◆ Activity: Lines below containing the word "theoretical" should be copied out.

◆ Stored items:
== Segment start ==

Simulation summary

Task: estimate the DFT (r2SCAN) result for ordered Si0.5Ge0.5 [Pm, no. 6] (+0.8% [010] uniaxial strain).
Answer: theoretical electronic band gap 0.48 eV
In the lab, Si0.5Ge0.5 (alloy, amorphous) shows an optical gap of 1.45 eV (film, hydrogenated a-Si,Ge:H, about 50 at.% Ge, glow discharge, Tauc plot).

Q: What does GW (G₀W₀@LDA) give for ordered Hf0.5Zr0.5O2 [Cmmm, no. 65] (at 12 GPa)?
A: The theoretical electronic band gap is 5.66 eV.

Computed values

With r²SCAN+rVV10, we obtain for the (101̄0) face of 2H-indium monoarsenide a valence band maximum below the vacuum level of 5.1 eV. Experimentally, InAs (F-43m) has an ionisation energy of 5.42 eV.
Calculations on the (010) surface of MgCdZn3O5 (P21/c) with r²SCAN yield a valence band maximum below the vacuum level of 5.8 eV.
Calculations on the (1 1 0) face of orthorhombic diboron trioxide (Pbcn, No. 60) with r²SCAN yield a valence band maximum below the vacuum level of 8.2 eV.
Calculations on the (0 0 1) face of tetragonal SrCaTiO₄ (P4/nmm, No. 129) with r²SCAN yield a valence band maximum below the vacuum level of 4.1 eV.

Calculated properties

Q: What does optB86b-vdW give for ThB6 (Pm-3m) (-1.6% biaxial strain in the (001) plane)?
A: The DOS near E$_{F}$ (about ±0.2 eV) is 0.220 states/eV per atom.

Computed values

We ran HSE03 on NbVAu2 in P4/mmm (+1.5% biaxial strain in the (110) plane) and found that its calculated band gap is 0.00 eV. We ran HISS on La2Au2SbP in P3m1 and found that its calculated band gap is 0.00 eV. When La3AuS6 in P-1, no. 2 (-3.6% equibiaxial strain in (001)) is calculated with rMGGAC, the calculated band gap is 1.00 eV. When HfTiSn2 in P4/mmm, no. 123 (fixed HfTiAl2 cell) is calculated with DFT-HSE06, the calculated band gap is 0.00 eV. We ran HSE12s+SOC on Zr2SSeTe2 in P3m1, no. 156 (+0.8% axial strain in the [11-20] direction) and found that its calculated band gap is 0.00 eV. We ran PBEsol+DMFT on Zr3MnO in Pm-3m and found that its calculated band gap is 0.00 eV. When PtAl7 in P2/m, no. 10 is calculated with HSEsol+SOC, the calculated band gap is 0.00 eV. When V2Ga in I4/mmm, no. 139 (fixed V2Al cell) is calculated with DFT (LDA), the calculated band gap is 0.00 eV. When stannite-type Ag2ZnGeSe4 is calculated with GW (G0W0 from r²SCAN), the calculated band gap is 0.77 eV. When TlSbF6 in R-3m (+3% shear strain between [1-100] and [11-20]) is calculated with DFT-HSE06, the calculated band gap is 5.54 eV. We ran M05-2X on CsRbK2ZnSb2 in R3m, no. 160 (fixed CsRbK2ZnAs2 cell) and found that its calculated band gap is 3.41 eV. We ran DFT-HSE06 on CaAg2S2 in P-3m1, no. 164 and found that its calculated band gap is 1.85 eV.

== Segment end ==

◆ Written answer:
Answer: theoretical electronic band gap 0.48 eV
A: The theoretical electronic band gap is 5.66 eV.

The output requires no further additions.